# What is required:
When a line contains the string "going", it counts once; give the total of such lines in the entries below and nothing else.

# Saved entries:
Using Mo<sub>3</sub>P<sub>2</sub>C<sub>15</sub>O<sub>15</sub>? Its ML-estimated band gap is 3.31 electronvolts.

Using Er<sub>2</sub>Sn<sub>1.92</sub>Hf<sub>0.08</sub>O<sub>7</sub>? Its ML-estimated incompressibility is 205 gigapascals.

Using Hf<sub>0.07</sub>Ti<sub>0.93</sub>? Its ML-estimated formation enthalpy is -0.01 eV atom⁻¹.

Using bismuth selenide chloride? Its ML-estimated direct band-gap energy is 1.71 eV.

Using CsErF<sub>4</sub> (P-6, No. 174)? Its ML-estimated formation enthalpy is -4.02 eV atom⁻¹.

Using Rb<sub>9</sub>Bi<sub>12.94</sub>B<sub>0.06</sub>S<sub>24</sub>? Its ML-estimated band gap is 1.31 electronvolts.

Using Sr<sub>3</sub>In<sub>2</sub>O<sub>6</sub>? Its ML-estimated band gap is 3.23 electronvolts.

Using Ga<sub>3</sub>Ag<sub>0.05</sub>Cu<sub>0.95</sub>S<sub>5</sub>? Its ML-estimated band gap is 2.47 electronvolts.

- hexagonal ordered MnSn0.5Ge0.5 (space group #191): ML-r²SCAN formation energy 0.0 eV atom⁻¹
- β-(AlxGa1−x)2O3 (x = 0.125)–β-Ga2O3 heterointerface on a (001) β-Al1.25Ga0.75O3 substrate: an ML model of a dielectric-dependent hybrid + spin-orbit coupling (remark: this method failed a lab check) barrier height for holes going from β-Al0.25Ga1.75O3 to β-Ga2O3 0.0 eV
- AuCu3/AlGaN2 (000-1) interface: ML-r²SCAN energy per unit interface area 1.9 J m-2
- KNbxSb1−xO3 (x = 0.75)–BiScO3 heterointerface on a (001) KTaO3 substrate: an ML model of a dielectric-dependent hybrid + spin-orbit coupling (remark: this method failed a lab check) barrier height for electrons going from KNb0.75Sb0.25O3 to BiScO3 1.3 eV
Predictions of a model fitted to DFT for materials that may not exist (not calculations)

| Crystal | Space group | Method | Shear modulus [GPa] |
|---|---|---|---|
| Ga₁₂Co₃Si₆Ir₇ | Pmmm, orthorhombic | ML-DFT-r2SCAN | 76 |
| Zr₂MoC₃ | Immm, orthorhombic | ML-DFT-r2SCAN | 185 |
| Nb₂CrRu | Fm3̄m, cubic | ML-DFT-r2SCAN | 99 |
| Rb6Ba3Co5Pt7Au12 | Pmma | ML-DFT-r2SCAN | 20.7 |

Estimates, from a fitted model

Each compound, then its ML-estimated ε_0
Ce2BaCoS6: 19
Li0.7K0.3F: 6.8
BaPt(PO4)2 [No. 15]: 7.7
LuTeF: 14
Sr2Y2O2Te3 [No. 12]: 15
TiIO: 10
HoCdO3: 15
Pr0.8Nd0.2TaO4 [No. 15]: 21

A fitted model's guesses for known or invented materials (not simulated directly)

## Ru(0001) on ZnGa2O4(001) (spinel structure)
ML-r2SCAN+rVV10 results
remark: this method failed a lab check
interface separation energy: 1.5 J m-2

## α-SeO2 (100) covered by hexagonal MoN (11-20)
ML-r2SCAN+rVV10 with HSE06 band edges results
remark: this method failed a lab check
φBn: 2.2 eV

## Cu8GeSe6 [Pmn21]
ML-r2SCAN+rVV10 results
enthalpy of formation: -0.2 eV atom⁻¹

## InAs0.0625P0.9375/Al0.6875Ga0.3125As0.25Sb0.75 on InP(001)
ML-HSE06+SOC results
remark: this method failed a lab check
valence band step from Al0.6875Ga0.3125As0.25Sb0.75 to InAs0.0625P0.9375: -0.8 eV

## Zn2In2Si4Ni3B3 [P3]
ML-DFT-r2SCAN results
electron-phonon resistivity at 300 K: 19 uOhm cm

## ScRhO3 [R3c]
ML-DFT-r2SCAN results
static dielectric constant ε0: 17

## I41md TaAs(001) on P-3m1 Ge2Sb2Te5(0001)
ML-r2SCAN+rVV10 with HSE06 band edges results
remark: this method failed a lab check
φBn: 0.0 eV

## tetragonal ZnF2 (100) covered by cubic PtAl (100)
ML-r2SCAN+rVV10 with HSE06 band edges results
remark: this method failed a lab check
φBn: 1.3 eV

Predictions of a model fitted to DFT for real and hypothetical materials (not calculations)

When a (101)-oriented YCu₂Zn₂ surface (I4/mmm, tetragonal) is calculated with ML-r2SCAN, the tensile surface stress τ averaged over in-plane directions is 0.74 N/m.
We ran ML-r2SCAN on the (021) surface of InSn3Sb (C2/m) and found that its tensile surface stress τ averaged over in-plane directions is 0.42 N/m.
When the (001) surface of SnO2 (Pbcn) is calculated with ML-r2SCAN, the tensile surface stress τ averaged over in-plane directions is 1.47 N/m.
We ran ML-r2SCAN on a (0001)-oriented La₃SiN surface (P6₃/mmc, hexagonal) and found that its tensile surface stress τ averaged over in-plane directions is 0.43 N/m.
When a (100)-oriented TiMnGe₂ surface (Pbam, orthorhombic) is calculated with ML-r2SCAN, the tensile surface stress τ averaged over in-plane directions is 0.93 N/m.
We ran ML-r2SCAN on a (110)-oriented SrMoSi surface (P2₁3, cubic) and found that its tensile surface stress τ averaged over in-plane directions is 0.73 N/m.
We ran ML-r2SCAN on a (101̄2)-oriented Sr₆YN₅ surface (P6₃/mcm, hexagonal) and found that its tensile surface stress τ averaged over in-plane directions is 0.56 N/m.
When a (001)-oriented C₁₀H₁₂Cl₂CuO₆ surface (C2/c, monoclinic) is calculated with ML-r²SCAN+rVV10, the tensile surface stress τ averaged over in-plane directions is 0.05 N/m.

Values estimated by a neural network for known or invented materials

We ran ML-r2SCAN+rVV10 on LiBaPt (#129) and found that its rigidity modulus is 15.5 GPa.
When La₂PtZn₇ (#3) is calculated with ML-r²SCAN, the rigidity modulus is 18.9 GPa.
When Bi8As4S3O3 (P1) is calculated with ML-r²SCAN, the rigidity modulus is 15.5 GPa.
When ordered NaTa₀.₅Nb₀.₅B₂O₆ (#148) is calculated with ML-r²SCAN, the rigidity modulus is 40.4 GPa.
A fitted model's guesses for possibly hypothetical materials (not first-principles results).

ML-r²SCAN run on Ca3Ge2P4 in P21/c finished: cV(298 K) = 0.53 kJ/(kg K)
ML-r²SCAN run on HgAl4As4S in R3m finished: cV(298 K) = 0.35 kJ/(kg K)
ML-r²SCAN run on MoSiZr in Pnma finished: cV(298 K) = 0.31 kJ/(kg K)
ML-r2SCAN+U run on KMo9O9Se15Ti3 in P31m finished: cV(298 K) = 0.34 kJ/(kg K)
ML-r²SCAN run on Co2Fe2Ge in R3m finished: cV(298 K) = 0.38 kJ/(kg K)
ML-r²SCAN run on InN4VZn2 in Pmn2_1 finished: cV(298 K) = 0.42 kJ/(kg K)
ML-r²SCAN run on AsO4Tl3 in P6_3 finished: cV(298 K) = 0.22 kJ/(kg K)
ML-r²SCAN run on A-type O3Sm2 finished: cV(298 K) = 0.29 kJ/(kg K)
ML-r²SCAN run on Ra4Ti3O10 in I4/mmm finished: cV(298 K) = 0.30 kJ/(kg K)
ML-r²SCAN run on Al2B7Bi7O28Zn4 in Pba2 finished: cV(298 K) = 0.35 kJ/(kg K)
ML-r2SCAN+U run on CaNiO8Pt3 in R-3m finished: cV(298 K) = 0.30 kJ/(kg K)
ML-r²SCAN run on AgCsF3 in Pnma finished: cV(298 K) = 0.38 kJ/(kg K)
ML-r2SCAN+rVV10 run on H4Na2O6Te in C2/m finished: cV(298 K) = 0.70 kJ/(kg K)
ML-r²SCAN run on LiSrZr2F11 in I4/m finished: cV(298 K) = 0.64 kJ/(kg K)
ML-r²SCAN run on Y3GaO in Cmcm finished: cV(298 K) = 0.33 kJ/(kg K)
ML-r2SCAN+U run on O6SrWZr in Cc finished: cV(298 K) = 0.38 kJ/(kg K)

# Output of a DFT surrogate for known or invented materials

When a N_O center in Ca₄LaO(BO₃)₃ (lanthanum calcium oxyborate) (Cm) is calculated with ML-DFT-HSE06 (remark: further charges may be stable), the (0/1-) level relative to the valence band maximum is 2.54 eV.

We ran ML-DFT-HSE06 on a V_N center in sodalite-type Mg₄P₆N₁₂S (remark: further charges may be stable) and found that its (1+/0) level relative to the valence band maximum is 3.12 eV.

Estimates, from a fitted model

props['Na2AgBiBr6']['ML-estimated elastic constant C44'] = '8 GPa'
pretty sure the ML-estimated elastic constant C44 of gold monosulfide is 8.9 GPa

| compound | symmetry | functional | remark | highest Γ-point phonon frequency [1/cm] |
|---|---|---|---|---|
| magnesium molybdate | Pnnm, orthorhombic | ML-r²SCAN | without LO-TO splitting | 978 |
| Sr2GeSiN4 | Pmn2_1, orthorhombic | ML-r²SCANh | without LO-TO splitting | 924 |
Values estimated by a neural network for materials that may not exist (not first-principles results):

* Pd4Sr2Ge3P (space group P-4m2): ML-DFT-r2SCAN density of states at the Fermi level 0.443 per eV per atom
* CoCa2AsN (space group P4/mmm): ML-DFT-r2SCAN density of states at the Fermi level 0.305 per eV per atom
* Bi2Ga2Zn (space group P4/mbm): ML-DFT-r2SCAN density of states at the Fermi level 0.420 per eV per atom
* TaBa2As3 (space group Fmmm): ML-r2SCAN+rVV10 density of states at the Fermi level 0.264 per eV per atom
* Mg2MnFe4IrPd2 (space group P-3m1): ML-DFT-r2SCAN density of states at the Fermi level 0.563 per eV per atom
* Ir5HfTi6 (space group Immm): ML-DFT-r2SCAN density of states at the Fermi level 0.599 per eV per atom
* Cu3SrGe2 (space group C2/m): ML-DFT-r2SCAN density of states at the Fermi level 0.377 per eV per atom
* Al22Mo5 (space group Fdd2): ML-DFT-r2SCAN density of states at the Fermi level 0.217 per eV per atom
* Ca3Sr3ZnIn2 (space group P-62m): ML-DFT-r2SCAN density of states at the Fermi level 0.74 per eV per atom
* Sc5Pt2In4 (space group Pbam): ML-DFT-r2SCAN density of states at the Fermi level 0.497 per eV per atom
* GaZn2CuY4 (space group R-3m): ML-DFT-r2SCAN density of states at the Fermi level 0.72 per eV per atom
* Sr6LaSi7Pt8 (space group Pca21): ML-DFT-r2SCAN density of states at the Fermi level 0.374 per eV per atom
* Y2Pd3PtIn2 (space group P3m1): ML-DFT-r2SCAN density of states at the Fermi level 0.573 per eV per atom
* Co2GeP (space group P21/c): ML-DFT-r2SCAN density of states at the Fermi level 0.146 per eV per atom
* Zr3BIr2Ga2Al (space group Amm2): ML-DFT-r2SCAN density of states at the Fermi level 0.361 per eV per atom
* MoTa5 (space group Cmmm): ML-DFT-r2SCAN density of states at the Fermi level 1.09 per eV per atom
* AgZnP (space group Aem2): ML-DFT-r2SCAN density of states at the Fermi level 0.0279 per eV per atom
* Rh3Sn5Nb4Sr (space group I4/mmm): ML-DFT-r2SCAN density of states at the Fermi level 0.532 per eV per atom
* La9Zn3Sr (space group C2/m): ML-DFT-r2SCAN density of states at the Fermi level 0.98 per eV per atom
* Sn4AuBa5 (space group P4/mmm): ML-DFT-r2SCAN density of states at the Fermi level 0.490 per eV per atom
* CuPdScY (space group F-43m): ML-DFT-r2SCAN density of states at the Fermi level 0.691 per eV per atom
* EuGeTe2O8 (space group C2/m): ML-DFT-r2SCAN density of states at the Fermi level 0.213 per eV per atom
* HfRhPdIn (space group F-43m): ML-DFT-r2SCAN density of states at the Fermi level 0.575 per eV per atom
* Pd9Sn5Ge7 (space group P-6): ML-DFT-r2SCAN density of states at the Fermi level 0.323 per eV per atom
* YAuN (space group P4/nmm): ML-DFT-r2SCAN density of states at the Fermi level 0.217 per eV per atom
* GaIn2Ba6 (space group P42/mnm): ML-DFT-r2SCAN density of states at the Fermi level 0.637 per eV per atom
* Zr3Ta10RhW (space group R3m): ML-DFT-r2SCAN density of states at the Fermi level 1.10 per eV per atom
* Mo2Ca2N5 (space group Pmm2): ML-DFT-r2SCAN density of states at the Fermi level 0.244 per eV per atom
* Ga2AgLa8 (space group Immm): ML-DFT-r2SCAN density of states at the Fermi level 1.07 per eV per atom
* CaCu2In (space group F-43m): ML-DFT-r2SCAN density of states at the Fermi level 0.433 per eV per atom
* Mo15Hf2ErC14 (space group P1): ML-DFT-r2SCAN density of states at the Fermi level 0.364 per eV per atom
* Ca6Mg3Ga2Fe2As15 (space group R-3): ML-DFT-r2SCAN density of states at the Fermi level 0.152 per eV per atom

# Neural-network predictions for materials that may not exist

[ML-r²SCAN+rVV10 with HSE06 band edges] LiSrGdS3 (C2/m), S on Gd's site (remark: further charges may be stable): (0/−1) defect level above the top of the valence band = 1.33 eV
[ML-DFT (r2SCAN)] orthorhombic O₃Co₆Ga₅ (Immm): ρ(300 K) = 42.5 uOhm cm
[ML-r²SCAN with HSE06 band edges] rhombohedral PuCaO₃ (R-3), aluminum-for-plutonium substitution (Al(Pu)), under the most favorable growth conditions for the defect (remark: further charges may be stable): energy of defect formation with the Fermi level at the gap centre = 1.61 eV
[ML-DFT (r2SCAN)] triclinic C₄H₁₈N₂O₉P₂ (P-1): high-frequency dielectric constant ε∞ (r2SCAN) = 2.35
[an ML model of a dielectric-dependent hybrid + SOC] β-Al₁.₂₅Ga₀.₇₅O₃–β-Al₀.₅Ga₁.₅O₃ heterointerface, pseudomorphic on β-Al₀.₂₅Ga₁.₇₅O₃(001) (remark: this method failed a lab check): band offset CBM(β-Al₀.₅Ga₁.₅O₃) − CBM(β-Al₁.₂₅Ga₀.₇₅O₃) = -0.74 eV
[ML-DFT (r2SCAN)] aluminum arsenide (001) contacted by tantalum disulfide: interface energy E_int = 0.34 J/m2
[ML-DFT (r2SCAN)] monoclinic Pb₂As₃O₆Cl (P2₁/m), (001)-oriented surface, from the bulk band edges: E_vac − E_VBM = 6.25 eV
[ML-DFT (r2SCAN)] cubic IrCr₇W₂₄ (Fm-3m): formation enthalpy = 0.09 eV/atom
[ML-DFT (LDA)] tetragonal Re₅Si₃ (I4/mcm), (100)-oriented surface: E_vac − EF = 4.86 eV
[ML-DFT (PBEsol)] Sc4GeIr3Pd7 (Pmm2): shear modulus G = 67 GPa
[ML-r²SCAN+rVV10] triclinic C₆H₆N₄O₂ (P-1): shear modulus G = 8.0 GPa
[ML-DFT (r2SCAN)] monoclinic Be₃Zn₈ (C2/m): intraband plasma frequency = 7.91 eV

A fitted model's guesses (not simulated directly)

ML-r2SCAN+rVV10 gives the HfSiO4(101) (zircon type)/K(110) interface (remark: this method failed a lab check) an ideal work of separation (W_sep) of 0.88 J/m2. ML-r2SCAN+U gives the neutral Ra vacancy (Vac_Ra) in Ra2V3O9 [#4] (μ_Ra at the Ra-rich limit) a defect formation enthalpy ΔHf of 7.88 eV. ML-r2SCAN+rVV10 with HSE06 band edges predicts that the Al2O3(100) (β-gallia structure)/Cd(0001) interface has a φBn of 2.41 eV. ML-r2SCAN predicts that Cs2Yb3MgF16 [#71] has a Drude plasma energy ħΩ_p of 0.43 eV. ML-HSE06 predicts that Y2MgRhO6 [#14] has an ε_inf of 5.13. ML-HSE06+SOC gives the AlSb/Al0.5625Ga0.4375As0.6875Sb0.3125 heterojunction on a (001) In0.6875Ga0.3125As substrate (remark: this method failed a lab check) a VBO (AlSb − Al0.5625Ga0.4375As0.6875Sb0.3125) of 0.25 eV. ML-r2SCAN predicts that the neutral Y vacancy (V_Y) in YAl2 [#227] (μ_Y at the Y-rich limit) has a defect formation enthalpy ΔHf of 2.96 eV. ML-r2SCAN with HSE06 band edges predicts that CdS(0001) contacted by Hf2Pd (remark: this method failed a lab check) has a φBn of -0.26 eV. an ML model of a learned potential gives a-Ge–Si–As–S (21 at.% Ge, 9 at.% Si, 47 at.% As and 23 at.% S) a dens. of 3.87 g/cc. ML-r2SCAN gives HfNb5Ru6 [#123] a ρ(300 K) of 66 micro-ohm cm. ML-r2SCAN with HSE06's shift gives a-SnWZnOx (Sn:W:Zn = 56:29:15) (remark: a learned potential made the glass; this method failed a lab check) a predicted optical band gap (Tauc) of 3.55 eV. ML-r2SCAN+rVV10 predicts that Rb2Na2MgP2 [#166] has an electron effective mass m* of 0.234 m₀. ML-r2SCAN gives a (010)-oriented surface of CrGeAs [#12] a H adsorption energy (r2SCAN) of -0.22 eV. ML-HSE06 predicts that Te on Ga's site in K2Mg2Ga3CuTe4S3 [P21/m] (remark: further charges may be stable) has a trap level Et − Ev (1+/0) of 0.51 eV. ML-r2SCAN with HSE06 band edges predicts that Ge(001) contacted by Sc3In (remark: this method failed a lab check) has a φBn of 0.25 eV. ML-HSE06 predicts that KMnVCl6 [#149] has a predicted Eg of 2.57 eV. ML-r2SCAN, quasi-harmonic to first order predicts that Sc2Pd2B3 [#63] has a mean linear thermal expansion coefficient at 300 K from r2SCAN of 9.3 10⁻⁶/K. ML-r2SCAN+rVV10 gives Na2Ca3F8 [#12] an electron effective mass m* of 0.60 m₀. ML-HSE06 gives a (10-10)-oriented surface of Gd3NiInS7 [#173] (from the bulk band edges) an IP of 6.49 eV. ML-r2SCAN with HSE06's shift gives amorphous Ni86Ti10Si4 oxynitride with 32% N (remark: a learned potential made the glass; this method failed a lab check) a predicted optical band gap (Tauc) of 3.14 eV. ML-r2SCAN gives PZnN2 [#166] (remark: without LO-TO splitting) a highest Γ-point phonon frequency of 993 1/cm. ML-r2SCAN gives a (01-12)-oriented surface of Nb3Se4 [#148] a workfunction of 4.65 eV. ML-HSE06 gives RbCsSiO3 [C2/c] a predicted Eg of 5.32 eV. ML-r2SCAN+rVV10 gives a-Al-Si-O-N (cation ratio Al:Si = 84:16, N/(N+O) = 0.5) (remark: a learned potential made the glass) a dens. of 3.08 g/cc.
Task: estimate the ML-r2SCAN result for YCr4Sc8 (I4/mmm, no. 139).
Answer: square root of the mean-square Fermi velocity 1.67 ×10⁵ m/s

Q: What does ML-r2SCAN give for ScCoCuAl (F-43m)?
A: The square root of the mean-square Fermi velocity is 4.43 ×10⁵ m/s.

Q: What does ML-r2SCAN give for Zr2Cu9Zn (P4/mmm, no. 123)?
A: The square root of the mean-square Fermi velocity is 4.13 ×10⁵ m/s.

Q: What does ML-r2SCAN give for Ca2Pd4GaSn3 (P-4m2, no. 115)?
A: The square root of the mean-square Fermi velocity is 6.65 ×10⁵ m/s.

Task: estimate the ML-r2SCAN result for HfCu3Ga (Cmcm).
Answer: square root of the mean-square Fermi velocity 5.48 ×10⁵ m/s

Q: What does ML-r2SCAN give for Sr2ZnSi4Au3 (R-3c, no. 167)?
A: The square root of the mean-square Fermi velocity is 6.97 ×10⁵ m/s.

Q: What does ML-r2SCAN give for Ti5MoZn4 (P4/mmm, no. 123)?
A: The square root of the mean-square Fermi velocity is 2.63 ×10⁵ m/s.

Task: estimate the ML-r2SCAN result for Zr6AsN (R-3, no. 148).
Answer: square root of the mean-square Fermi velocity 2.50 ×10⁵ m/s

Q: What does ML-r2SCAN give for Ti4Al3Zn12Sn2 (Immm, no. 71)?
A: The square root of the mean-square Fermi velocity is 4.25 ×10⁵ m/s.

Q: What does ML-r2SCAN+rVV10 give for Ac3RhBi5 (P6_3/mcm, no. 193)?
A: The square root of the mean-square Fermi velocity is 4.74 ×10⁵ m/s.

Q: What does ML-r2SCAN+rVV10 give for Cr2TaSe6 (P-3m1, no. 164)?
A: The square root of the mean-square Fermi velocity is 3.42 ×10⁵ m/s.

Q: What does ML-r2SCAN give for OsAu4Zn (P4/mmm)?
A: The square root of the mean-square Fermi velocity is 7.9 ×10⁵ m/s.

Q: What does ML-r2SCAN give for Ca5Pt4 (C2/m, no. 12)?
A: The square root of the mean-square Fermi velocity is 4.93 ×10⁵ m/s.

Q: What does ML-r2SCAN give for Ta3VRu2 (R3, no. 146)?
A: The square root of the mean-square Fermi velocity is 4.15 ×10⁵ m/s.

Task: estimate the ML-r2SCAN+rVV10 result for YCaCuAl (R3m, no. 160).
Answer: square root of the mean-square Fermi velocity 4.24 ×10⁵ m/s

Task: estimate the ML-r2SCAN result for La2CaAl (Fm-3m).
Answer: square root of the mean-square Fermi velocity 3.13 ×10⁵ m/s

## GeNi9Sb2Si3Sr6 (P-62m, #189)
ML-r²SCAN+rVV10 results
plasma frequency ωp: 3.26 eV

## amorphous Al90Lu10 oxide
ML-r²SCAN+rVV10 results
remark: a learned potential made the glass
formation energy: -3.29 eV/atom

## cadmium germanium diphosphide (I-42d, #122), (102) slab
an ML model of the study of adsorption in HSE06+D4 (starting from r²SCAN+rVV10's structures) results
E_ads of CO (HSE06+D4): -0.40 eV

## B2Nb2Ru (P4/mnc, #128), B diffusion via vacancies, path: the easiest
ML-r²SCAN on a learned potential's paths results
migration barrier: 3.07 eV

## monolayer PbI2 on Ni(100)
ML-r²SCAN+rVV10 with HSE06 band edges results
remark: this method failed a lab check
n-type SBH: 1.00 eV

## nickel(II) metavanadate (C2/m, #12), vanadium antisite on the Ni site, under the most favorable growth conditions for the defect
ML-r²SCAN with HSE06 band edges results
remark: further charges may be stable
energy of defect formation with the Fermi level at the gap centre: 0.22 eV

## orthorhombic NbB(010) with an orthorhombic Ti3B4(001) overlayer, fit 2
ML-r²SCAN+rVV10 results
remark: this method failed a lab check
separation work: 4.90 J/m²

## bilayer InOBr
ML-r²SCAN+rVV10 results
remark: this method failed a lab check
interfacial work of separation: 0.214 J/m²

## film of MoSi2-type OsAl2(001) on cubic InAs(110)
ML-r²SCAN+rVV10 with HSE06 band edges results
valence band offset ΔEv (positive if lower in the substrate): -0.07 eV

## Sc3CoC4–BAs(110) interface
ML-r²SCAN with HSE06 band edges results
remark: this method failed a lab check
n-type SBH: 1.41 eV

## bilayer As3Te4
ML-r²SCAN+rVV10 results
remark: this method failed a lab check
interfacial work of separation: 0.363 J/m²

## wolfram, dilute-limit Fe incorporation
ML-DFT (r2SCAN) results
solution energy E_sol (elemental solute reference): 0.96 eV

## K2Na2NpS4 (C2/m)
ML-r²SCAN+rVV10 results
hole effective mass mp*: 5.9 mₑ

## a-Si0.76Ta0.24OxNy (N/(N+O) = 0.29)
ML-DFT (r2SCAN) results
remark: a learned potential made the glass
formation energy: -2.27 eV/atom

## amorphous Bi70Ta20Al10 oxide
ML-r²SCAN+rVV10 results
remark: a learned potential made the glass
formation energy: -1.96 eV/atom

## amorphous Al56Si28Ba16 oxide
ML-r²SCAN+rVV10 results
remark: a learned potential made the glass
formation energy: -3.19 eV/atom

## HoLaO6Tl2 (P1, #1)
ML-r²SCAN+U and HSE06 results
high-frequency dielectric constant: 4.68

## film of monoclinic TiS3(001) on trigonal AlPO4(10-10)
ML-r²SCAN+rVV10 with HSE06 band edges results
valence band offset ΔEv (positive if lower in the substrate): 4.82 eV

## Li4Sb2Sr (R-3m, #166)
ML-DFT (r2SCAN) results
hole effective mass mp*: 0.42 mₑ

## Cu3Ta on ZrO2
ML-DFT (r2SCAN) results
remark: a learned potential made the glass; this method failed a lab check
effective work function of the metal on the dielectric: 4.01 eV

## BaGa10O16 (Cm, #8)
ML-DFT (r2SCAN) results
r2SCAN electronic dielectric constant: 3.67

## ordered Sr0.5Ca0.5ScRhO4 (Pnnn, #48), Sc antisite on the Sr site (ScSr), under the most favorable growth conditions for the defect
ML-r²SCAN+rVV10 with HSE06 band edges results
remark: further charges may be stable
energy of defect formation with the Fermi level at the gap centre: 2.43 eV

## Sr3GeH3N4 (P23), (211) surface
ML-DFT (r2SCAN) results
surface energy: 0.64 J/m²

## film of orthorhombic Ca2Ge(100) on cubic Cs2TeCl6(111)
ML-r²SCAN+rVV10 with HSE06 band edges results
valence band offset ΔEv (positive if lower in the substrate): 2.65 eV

# Finished exercise:
2